YOUR GOAL: If a line in the listing below includes the word "monoclinic", pick it out.
* * * * *
tetragonal SnCu3Pt4 (space group #139), neutral nitrogen in an interstitial position, 32-atom supercell, referenced to the pure elements / BEEF-vdW (remark: doubtful: it includes the strain energy of another functional's geometry) / ΔE_f: 3.86 eV
LT-PtTiGe, palladium-for-titanium substitution, substitution level 1/8 / DFT-HSE06 / calculated largest gap near E_F: 0.711 eV / calculated highest occupied to lowest unoccupied eigenvalue gap: 0.056 eV
orthorhombic Mo3W2Nb (space group #65), (010)-oriented surface, 4.7 Å thick layer / DFT-PBEsol / surface energy per unit area: 4.19 J/m^2
B2 CoTi (space group #221), chromium-for-titanium substitution, substitution level 1/16 / DFT-PBEsol / near-Fermi-level density of states (DOS, window half-width ≈ 0.4 eV): 1.078 states/eV per atom / spin polarisation near the Fermi level: 13.39 % / net spin magnetic moment per cell: 14.49 μB / highest spin magnetic moment among all atomic sites: 2.500 μB
tetragonal Pd4Sr2P3Sb (space group #115), tin-for-antimony substitution, substitution level 1/4 / DFT-HSE06 / substitution energy E_sub: 0.11 eV
tetragonal MnGa2O4 (manganese gallium oxide) (space group #82), neutral vacant oxygen site, 35-atom supercell, referenced to the pure elements / DFT-r2SCAN / ΔE_f: 4.18 eV
tetragonal OsYRa2O6 (space group #139), neutral yttrium-on-radium antisite, 40-atom supercell, referenced to the pure elements / r2SCAN+rVV10 (remark: not the ground state) / ΔE_f: 0.85 eV
L21 GaCo2Nb, (110)-oriented surface, 6.2 Å thick layer / PBEsol+DMFT / maximum long-time d-shell magnetic moment in the paramagnetic phase: 0.275 μB / largest unscreened (instantaneous) d-shell local moment: 1.745 μB / m*/m_band: 1.415
cubic In2Sc6N (space group #225), neutral vacant indium site, 36-atom supercell, referenced to the pure elements / DFT-HSE06 (remark: doubtful: it includes the strain energy of another functional's geometry) / ΔE_f: 3.86 eV
orthorhombic Zn2Cd2S3Se (space group #38), neutral vacant zinc site, calculated in a cell of 32 atoms / DFT-r2SCAN / average outward relaxation of the first-neighbor shell around the defect: -0.032 Å / greatest distance moved by any host atom: 0.238 Å
TiPdGe (space group P-6m2), (11-20) surface, 4.3 Å film / rMS-RPBEl (remark: doubtful: it includes the strain energy of another functional's geometry) / surface energy per unit area: 1.61 J/m^2
tetragonal BiYLa (space group #139) / DFT-PBEsol / formation energy from the elements: -0.74 eV/atom
tetragonal AlCuAgTi (space group #99), (110)-oriented surface, 6.0 Å thick layer / DFT (LDA) / near-Fermi-level density of states (DOS, window half-width ≈ 0.2 eV): 0.925 states/eV per atom
orthorhombic CoNbAs (space group #62), neutral cobalt-on-niobium antisite, 24-atom supercell, referenced to the pure elements / SevenNet-0 (machine-learned potential) / ΔE_f: 1.31 eV
orthorhombic LaMgNO (space group #26), neutral vacant oxygen site, calculated in a cell of 32 atoms / DFT-HSE06 (remark: doubtful: the result may have an error that comes from the set-up or the analysis) / average outward relaxation of the first-neighbor shell around the defect: 0.011 Å
Sc4TiN4 (space group I4/m) / PET-OMat-S (machine-learned potential) / volume: 12.5 Å3/atom
triclinic LiRbH2BrCl3 (space group #1) / DFT-PBEsol / formation energy from the elements: -1.23 eV/atom
lithium niobite (LiNbO2), boron-for-oxygen substitution, substitution level 1/16 / DFT-r2SCAN / net spin magnetic moment per cell: 0.919 μB / highest spin magnetic moment among all atomic sites: 0.235 μB
Ga5AlP6 (space group Pmm2), Se substituting for P (site 1 of 4), 1 in 12 / r2SCAN+D4 / substitution energy E_sub: 0.92 eV
tetragonal Bi2Eu3S4F4 (space group #139) / rVV10 / formation energy from the elements: -2.45 eV/atom
rhombohedral Ga4ZnMgO8 (space group #160), neutral vacant gallium site (6-fold site), 56-atom supercell, referenced to the pure elements / PET-OMat-S (machine-learned potential) / ΔE_f: 8.34 eV
hexagonal NbTaCN (space group #186), neutral vacant carbon site, calculated in a cell of 32 atoms / HSEsol / near-Fermi-level density of states (DOS, window half-width ≈ 0.4 eV): 0.259 states/eV per atom
Ba3InS4Cl (space group I4/mcm), neutral O interstitial, 36-atom cell / r2SCAN+D4 / calculated largest gap near E_F: 3.228 eV / calculated highest occupied to lowest unoccupied eigenvalue gap: 3.228 eV
InAl3PAs3 (space group P3m1), (11-20) surface, 4.0 Å film / DFT-HSE06 / surface energy per unit area: 0.56 J/m^2
orthorhombic CrLaB4 (space group #65) / PET-OMat-S (machine-learned potential) / volume: 10.8 Å3/atom
monoclinic Pt2TiTa2Se10 (space group #8) / rVV10 / near-Fermi-level density of states (DOS, window half-width ≈ 0.4 eV): 0.378 states/eV per atom
monoclinic Ta2Al4C5 (space group #12) / DFT-HSE06 / near-Fermi-level density of states (DOS, window half-width ≈ 0.4 eV): 0.099 states/eV per atom
orthorhombic AlGa4InP6 (space group #25) / DFT (LDA) / calculated largest gap near E_F: 1.347 eV / calculated highest occupied to lowest unoccupied eigenvalue gap: 1.347 eV
tetragonal SnPb4Se2Te3 (space group #107) / DFT-PBEsol (remark: without LO-TO splitting) / top zone-centre optical mode: 130 cm-1
tetragonal Ni3CuY2Ge4 (space group #115) / SOGGA11 / near-Fermi-level density of states (DOS, window half-width ≈ 0.4 eV): 0.458 states/eV per atom
BaAu2AlSn (space group P4/nmm), neutral Sn-on-Au antisite (4-fold site), 30-atom cell, from the pure elements / DFT-HSE06 (remark: doubtful: it includes the strain energy of another functional's geometry) / ΔE_f: 0.44 eV
PdNi2Zn3 (space group P4/mmm), (110) surface, 5.9 Å film / GAM (remark: doubtful) / near-Fermi-level density of states (DOS, window half-width ≈ 0.2 eV): 0.407 states/eV per atom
* * * * *
ANSWER TO THE EXERCISE:
monoclinic Pt2TiTa2Se10 (space group #8) / rVV10 / near-Fermi-level density of states (DOS, window half-width ≈ 0.4 eV): 0.378 states/eV per atom
monoclinic Ta2Al4C5 (space group #12) / DFT-HSE06 / near-Fermi-level density of states (DOS, window half-width ≈ 0.4 eV): 0.099 states/eV per atom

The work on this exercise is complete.